About this task:
When you reach the line containing "conduction band minimum" in the entries below, begin reproducing lines exactly, and stop once the line containing "0.51 per eV per atom \\" is done.

···

Simulation summary

LuCu5S4 (Pmc21); r2SCAN; D_calc 6.36 g/cc; E_hull (compound itself excluded from the hull) 42 meV atom⁻¹; energy of cohesion 4.28 eV per atom; vs measured: LuCu5S4 (hexagonal Cu5RTe4 type): density 5.77 g/cm³ (direct density measurement)
Cs2Ta3I6Cl3 (C2/m); rev-vdW-DF2; D_calc 5.45 g/cc; E_hull (compound itself excluded from the hull) 20 meV atom⁻¹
{"formula": "adsorbate-free Si(001)-(2×1)", "case": "reaction Si2H6(g) → SiH3* + SiH3* (dissociative adsorption; the two halves go to the two atoms of one dimer) at whichever two nearby dimer atoms give the lowest path (bare Si and bare Si), lateral cell area of 2.36 nm²", "xc": "r2SCAN+rVV10", "Si-Si distance at the transition state (a bond that the reaction forms, shorter of two) [Å]": 2.51, "Si-Si distance at the transition state (a bond that the reaction forms, longer of two) [Å]": 2.66, "TS bond length of the Si–Si bond that is cleaved [Å]": 2.49, "lower bound on the magnitude of the imaginary frequency at the transition state [1/cm]": 237}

First-principles data

## (11-20) ordered InP0.25Sb0.75 surface [R3m], 4.5 Å film
PET-OMAD-S (machine-learned potential) results
surface energy: 0.38 J/m^2

## (11-20) RaSb2O6 surface [P-31m], 8.0 Å film
r2SCAN+D4 results
conduction band minimum below the vacuum level: 4.39 eV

* a free-standing (001) film of 6 cation layers cut from θ (C2/m) Al2O3, indexed on a 11.8 × 2.9 × 5.6 Å cell, 2×1 cell, with 5 H2O taken up on each face per 34 Å² cell: r²SCAN+rVV10 (remark: not checked against measurements) surface stress along the cell's 5.81 Å edge (positive if tensile) -1.03 N/m, surface stress perpendicular to the cell's 5.81 Å edge (positive if tensile) 0.38 N/m, magnitude of the shear surface stress along the cell's 5.81 Å edge 0.48 N/m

First-principles data

compound & symmetry & theory & result \\
\hline
ordered Sb$_{2}$Te$_{0.5}$Se$_{2.5}$ & P2$_{1}$/c, monoclinic & r²SCAN+rVV10 & density 5.64 g/cm³; energy above competing phases 29 meV/atom; cohesive energy 2.94 eV/atom \\
RuCoTc$_{2}$ & Cmcm, orthorhombic & r²SCAN & density 11.44 g/cm³; energy above competing phases 32 meV/atom; cohesive energy 5.90 eV/atom; states at Fermi level 0.51 per eV per atom \\
Ge3Si & P3m1 & r²SCAN+rVV10 & density 4.68 g/cm³; energy above competing phases 25 meV/atom; cohesive energy 4.23 eV/atom \\
Pd$_{2}$HgTe$_{6}$ & R$\bar{3}$, rhombohedral & r²SCAN+rVV10 & density 8.43 g/cm³; cohesive energy 2.97 eV/atom; states at Fermi level 0.412 per eV per atom \\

···

Exercise result:
conduction band minimum below the vacuum level: 4.39 eV

* a free-standing (001) film of 6 cation layers cut from θ (C2/m) Al2O3, indexed on a 11.8 × 2.9 × 5.6 Å cell, 2×1 cell, with 5 H2O taken up on each face per 34 Å² cell: r²SCAN+rVV10 (remark: not checked against measurements) surface stress along the cell's 5.81 Å edge (positive if tensile) -1.03 N/m, surface stress perpendicular to the cell's 5.81 Å edge (positive if tensile) 0.38 N/m, magnitude of the shear surface stress along the cell's 5.81 Å edge 0.48 N/m

First-principles data

compound & symmetry & theory & result \\
\hline
ordered Sb$_{2}$Te$_{0.5}$Se$_{2.5}$ & P2$_{1}$/c, monoclinic & r²SCAN+rVV10 & density 5.64 g/cm³; energy above competing phases 29 meV/atom; cohesive energy 2.94 eV/atom \\
RuCoTc$_{2}$ & Cmcm, orthorhombic & r²SCAN & density 11.44 g/cm³; energy above competing phases 32 meV/atom; cohesive energy 5.90 eV/atom; states at Fermi level 0.51 per eV per atom \\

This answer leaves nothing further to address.